● HOW TO COMPLETE THIS TASK
The line containing "gap 7.6 eV |" opens the span to copy, and the last line of the records below closes it. Write out that span exactly.

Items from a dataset
————
Compound; Space group; Case; Method; Remark; (1+/0) donor level above the valence band [eV]
MgBeSe₂; I4̄2d; Beᵢ; ML-HSE06; further charges may be stable; 2.9
ZnSc₂Se₄; Fd3̄m; Sc_Zn; ML-r2SCAN with HSE06 band edges; further charges may be stable; 1.1
Ca₁₂HgO₁₃; I4/m; N_O; ML-DD-RSH-CAM; further charges may be stable; 1.9
Ba3AlF9; Pnma; Cl on F's site; ML-HSE06; further charges may be stable; 1.6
| formula | symmetry | system | theory | remark | result |
|---|---|---|---|---|---|
| MnEuAsF | #129 | - | ML-r²SCAN | without LO-TO splitting | highest-frequency Γ mode without LO–TO splitting 288 cm⁻¹ |
| ZrCrO4 | P2/c | - | ML-HSE06, on the structure from r²SCAN+U | - | ε$_{∞}$ 5.9 |
| Cr$_{2}$CuTeSe$_{3}$(10-14) surface | #166 | - | ML-r²SCAN | - | work function 5.3 eV |
| PbS (lead(II) sulfide) | #225 | As atom occupying a S lattice site (AsS) | ML-HSE06 | further charges may be stable | charge-state transition level (1+/0) referenced to the VBM 0.0 eV |
| NaRe2O6 | Fm-3m | (331) surface | ML-r²SCAN | - | r²SCAN ΔE$_{ads}$(O) 0.0 eV |
| Au$_{16}$Rh$_{3}$NiMg$_{8}$ | #31 | - | ML-r²SCAN | - | plasma frequency ω$_{p}$ 4.0 eV |
| F$_{18}$H$_{26}$ | #2 | - | ML-r²SCAN+rVV10 | - | estimated energy gap 7.6 eV |
| Cc Ga2Se3(010) on I41/amd HfSiO4(101) | - | - | ML-r²SCAN+rVV10 with HSE06 band edges | - | valence band offset of Ga$_{2}$Se$_{3}$ with respect to HfSiO$_{4}$ 2.6 eV |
————
● WRITTEN SOLUTION
| F$_{18}$H$_{26}$ | #2 | - | ML-r²SCAN+rVV10 | - | estimated energy gap 7.6 eV |
| Cc Ga2Se3(010) on I41/amd HfSiO4(101) | - | - | ML-r²SCAN+rVV10 with HSE06 band edges | - | valence band offset of Ga$_{2}$Se$_{3}$ with respect to HfSiO$_{4}$ 2.6 eV |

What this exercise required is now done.